> Directions for this task: Every entry has to be output exactly, with none skipped.

> Task input:
WC predicts that delta-AuSn (P63/mmc) (uniaxial strain ε = -1% along [11-20]) has an average DOS within approximately ±0.2 eV of the Fermi level of 0.323 states/eV per atom and a Fermi velocity averaged over the Fermi surface of 11.59 10⁵ m/s.
optB88-vdW gives hcp Au (P63/mmc) an average DOS within approximately ±0.2 eV of the Fermi level of 0.306 states/eV per atom and a Fermi velocity averaged over the Fermi surface of 12.89 10⁵ m/s.
PBE+U predicts that rocksalt EuO (uniaxial strain ε = +1% along [111]) (remark: doubtful: the result may owe much to the strain of another method's geometry) has an average DOS within approximately ±0.2 eV of the Fermi level of 0.129 states/eV per atom and a spin polarization around the Fermi energy of 99.84 %.
AM05 gives half-Heusler MgCuSb (+1.5% biaxial strain parallel to (001), zero out-of-plane strain) an average DOS within approximately ±0.2 eV of the Fermi level of 0.149 states/eV per atom, an E_strain of 4.342 meV per atom and a mean in-plane normal stress in the tension-positive convention of 2.166 GPa.
RPBE gives Pt3NiGeSi3 (Pm) (+2% uniaxial strain along [100], other dimensions held) an average DOS within approximately ±0.2 eV of the Fermi level of 0.280 states/eV per atom.
r2SCAN+rVV10 gives MoReTe4 (P-6m2) an average DOS within approximately ±0.2 eV of the Fermi level of 0.320 states/eV per atom, a spin polarization around the Fermi energy of 77.76 % and a maximum spin magnetic moment on a single atom of 1.006 Bohr magnetons.
PBE predicts that Mn2ZnAl (P4/mmm) (+1.5% [110]/[001] shear strain) has an average DOS within approximately ±0.2 eV of the Fermi level of 0.691 states/eV per atom, a Fermi velocity averaged over the Fermi surface of 3.741 10⁵ m/s, a spin polarization around the Fermi energy of -47.71 % and a maximum spin magnetic moment on a single atom of 2.536 Bohr magnetons.
r2SCAN+rVV10 gives NbSi3C2Ge2 (P3m1) an average DOS within approximately ±0.2 eV of the Fermi level of 0.343 states/eV per atom.
PBEsol predicts that hcp Ru has an average DOS within approximately ±0.2 eV of the Fermi level of 0.768 states/eV per atom and a Fermi velocity averaged over the Fermi surface of 6.998 10⁵ m/s.
LDA gives GaBAsSb (R3m) an average DOS within approximately ±0.2 eV of the Fermi level of 0.346 states/eV per atom and a Fermi velocity averaged over the Fermi surface of 9.150 10⁵ m/s.
PBE predicts that Ti2Si2MoC5 (R3m) (biaxially strained by -0.5% in the (10-10) plane) has an average DOS within approximately ±0.2 eV of the Fermi level of 0.351 states/eV per atom, an E_strain of 0.714 meV per atom and a mean in-plane normal stress in the tension-positive convention of -1.807 GPa.
rSCAN gives Cd3BiNAs2 (P-6m2) (pressure: 1.5 GPa) an average DOS within approximately ±0.2 eV of the Fermi level of 0.162 states/eV per atom.
PBE+D3(BJ) predicts that AuBSe2 (P3m1) (-4.5% biaxial strain parallel to (0001), zero out-of-plane strain) has an average DOS within approximately ±0.2 eV of the Fermi level of 0.208 states/eV per atom, an E_strain of 62.62 meV per atom and a mean in-plane normal stress in the tension-positive convention of -13.27 GPa.
PBE gives In3Sn (Cmmm) (biaxially strained by +1.5% in the (010) plane) an average DOS within approximately ±0.2 eV of the Fermi level of 0.484 states/eV per atom, an E_strain of 2.504 meV per atom and a mean in-plane normal stress in the tension-positive convention of 0.870 GPa.
PBE predicts that CrNbC2 (P-6m2) has an average DOS within approximately ±0.2 eV of the Fermi level of 0.585 states/eV per atom and a Fermi velocity averaged over the Fermi surface of 2.971 10⁵ m/s.
PBE predicts that Pt3PdGeSi3 (Pm) (biaxially strained by +1.5% in the (010) plane) has an average DOS within approximately ±0.2 eV of the Fermi level of 0.269 states/eV per atom, an E_strain of 4.463 meV per atom and a mean in-plane normal stress in the tension-positive convention of 2.889 GPa.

> Solution to this problem:
WC predicts that delta-AuSn (P63/mmc) (uniaxial strain ε = -1% along [11-20]) has an average DOS within approximately ±0.2 eV of the Fermi level of 0.323 states/eV per atom and a Fermi velocity averaged over the Fermi surface of 11.59 10⁵ m/s.
optB88-vdW gives hcp Au (P63/mmc) an average DOS within approximately ±0.2 eV of the Fermi level of 0.306 states/eV per atom and a Fermi velocity averaged over the Fermi surface of 12.89 10⁵ m/s.
PBE+U predicts that rocksalt EuO (uniaxial strain ε = +1% along [111]) (remark: doubtful: the result may owe much to the strain of another method's geometry) has an average DOS within approximately ±0.2 eV of the Fermi level of 0.129 states/eV per atom and a spin polarization around the Fermi energy of 99.84 %.
AM05 gives half-Heusler MgCuSb (+1.5% biaxial strain parallel to (001), zero out-of-plane strain) an average DOS within approximately ±0.2 eV of the Fermi level of 0.149 states/eV per atom, an E_strain of 4.342 meV per atom and a mean in-plane normal stress in the tension-positive convention of 2.166 GPa.
RPBE gives Pt3NiGeSi3 (Pm) (+2% uniaxial strain along [100], other dimensions held) an average DOS within approximately ±0.2 eV of the Fermi level of 0.280 states/eV per atom.
r2SCAN+rVV10 gives MoReTe4 (P-6m2) an average DOS within approximately ±0.2 eV of the Fermi level of 0.320 states/eV per atom, a spin polarization around the Fermi energy of 77.76 % and a maximum spin magnetic moment on a single atom of 1.006 Bohr magnetons.
PBE predicts that Mn2ZnAl (P4/mmm) (+1.5% [110]/[001] shear strain) has an average DOS within approximately ±0.2 eV of the Fermi level of 0.691 states/eV per atom, a Fermi velocity averaged over the Fermi surface of 3.741 10⁵ m/s, a spin polarization around the Fermi energy of -47.71 % and a maximum spin magnetic moment on a single atom of 2.536 Bohr magnetons.
r2SCAN+rVV10 gives NbSi3C2Ge2 (P3m1) an average DOS within approximately ±0.2 eV of the Fermi level of 0.343 states/eV per atom.
PBEsol predicts that hcp Ru has an average DOS within approximately ±0.2 eV of the Fermi level of 0.768 states/eV per atom and a Fermi velocity averaged over the Fermi surface of 6.998 10⁵ m/s.
LDA gives GaBAsSb (R3m) an average DOS within approximately ±0.2 eV of the Fermi level of 0.346 states/eV per atom and a Fermi velocity averaged over the Fermi surface of 9.150 10⁵ m/s.
PBE predicts that Ti2Si2MoC5 (R3m) (biaxially strained by -0.5% in the (10-10) plane) has an average DOS within approximately ±0.2 eV of the Fermi level of 0.351 states/eV per atom, an E_strain of 0.714 meV per atom and a mean in-plane normal stress in the tension-positive convention of -1.807 GPa.
rSCAN gives Cd3BiNAs2 (P-6m2) (pressure: 1.5 GPa) an average DOS within approximately ±0.2 eV of the Fermi level of 0.162 states/eV per atom.
PBE+D3(BJ) predicts that AuBSe2 (P3m1) (-4.5% biaxial strain parallel to (0001), zero out-of-plane strain) has an average DOS within approximately ±0.2 eV of the Fermi level of 0.208 states/eV per atom, an E_strain of 62.62 meV per atom and a mean in-plane normal stress in the tension-positive convention of -13.27 GPa.
PBE gives In3Sn (Cmmm) (biaxially strained by +1.5% in the (010) plane) an average DOS within approximately ±0.2 eV of the Fermi level of 0.484 states/eV per atom, an E_strain of 2.504 meV per atom and a mean in-plane normal stress in the tension-positive convention of 0.870 GPa.
PBE predicts that CrNbC2 (P-6m2) has an average DOS within approximately ±0.2 eV of the Fermi level of 0.585 states/eV per atom and a Fermi velocity averaged over the Fermi surface of 2.971 10⁵ m/s.
PBE predicts that Pt3PdGeSi3 (Pm) (biaxially strained by +1.5% in the (010) plane) has an average DOS within approximately ±0.2 eV of the Fermi level of 0.269 states/eV per atom, an E_strain of 4.463 meV per atom and a mean in-plane normal stress in the tension-positive convention of 2.889 GPa.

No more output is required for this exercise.